Among the entries below, how many lines include "atom"? Answer with the number only.

####################

Computed values

compound	space group	system	method	result	observed
tetragonal Au4Zn3Al5	P-42m, No. 111	-	DFT-r2SCAN	width of the hyperbolic range of photon energy 0.00 eV; chroma C* 37; lightness L* 91; redness a* -7; yellowness b* 36; least plasma energy over polarisations 7.13 eV	-
KAlO2	P41212	gap: HSE06, wavelength: 589, thickness: 500	an independent-particle absorption spectrum (r2SCAN+rVV10, shifted to HSE06's gap)	calculated height of the onset of absorption above the band gap 1.07 eV; refractive index at 589 nm 1.60; birefringence at 589 nm 0.002	KAlO2 (cubic, Fd-3m): refractive index 1.603 (single crystal, at 589 nm)
trigonal PbGe5Te6	P3m1, No. 156	-	r2SCAN+rVV10, an upper bound	depth of the polar well 16.3 meV per atom	-
orthorhombic Cd2AlCl5	I222, No. 23	-	r2SCAN+rVV10	volume 31 Å³ per atom	-
monoclinic BiSe2	C2/m, No. 12	-	DFT-r2SCAN	density 6.59 g/cm³; energy above competing phases 32 meV/atom; cohesive energy 2.77 eV/atom	-
tetragonal Be2Th3Si2O4	I4/mmm, No. 139	-	DFT-r2SCAN	bulk modulus 135 GPa	-
monoclinic (NO2)H4F5	C2, No. 5	-	DFT-HSE06	calculated least direct gap 5.63 eV	-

####################

Response below: 3